■ Problem to solve
From the entries below, gather every line containing the string "vacancy".

■ Dataset
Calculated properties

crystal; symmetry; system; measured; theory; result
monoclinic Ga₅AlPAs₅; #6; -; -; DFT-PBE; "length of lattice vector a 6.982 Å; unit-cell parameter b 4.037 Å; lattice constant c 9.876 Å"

* * *

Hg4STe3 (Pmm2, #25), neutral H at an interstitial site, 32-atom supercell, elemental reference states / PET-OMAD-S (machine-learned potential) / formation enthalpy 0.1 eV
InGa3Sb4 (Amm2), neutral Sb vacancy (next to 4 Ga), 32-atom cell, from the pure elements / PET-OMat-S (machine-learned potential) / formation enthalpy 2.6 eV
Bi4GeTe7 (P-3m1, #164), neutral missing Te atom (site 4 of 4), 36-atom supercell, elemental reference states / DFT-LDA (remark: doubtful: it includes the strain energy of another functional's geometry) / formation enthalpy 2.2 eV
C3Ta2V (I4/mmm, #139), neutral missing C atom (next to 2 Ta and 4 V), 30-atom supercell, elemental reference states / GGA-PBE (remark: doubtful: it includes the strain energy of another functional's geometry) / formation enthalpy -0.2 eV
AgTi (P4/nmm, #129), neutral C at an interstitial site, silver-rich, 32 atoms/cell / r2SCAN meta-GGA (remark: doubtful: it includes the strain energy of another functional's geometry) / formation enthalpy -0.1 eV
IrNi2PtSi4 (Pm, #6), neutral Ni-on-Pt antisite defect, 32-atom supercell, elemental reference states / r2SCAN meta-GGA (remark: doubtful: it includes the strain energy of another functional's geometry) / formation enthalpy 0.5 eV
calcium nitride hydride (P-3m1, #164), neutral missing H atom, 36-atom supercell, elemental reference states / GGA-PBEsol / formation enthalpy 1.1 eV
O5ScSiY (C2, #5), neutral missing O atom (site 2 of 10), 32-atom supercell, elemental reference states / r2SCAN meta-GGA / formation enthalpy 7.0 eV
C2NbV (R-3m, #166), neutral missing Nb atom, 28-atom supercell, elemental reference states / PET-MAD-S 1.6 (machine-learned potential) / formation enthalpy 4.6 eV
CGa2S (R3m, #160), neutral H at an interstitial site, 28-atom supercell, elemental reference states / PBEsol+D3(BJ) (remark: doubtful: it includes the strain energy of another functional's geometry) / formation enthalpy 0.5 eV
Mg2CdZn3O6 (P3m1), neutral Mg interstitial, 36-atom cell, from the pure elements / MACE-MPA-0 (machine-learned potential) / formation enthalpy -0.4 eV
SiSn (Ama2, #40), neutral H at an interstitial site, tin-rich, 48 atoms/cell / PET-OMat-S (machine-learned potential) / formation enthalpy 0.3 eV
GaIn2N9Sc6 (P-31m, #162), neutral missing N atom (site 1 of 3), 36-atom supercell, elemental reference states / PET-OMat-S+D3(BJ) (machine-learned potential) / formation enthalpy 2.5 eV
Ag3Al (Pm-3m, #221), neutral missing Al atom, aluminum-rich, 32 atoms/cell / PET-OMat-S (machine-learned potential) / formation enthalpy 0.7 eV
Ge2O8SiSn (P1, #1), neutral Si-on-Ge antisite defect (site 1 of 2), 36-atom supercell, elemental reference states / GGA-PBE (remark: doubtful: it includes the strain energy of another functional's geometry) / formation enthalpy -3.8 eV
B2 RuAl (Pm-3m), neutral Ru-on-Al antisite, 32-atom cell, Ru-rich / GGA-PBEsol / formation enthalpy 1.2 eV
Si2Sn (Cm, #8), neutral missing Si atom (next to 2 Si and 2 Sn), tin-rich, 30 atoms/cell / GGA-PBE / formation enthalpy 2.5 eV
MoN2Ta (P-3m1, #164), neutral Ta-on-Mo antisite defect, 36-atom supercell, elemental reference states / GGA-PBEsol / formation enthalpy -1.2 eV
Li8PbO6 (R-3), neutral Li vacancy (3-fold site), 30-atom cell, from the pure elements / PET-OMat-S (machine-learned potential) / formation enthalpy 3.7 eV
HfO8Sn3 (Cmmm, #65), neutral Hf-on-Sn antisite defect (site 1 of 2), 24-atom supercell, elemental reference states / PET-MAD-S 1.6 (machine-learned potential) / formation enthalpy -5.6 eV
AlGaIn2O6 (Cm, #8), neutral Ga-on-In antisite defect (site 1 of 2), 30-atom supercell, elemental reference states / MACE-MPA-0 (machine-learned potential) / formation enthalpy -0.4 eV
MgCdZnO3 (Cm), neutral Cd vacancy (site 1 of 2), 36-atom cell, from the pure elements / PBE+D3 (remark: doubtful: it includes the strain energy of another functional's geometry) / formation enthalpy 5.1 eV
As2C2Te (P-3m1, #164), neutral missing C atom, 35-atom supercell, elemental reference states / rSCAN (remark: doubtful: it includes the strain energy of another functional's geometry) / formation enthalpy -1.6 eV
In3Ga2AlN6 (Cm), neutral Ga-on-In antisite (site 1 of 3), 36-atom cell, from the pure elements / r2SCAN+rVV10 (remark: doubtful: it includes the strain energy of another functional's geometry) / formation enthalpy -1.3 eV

■ Result of this task
InGa3Sb4 (Amm2), neutral Sb vacancy (next to 4 Ga), 32-atom cell, from the pure elements / PET-OMat-S (machine-learned potential) / formation enthalpy 2.6 eV
Li8PbO6 (R-3), neutral Li vacancy (3-fold site), 30-atom cell, from the pure elements / PET-OMat-S (machine-learned potential) / formation enthalpy 3.7 eV
MgCdZnO3 (Cm), neutral Cd vacancy (site 1 of 2), 36-atom cell, from the pure elements / PBE+D3 (remark: doubtful: it includes the strain energy of another functional's geometry) / formation enthalpy 5.1 eV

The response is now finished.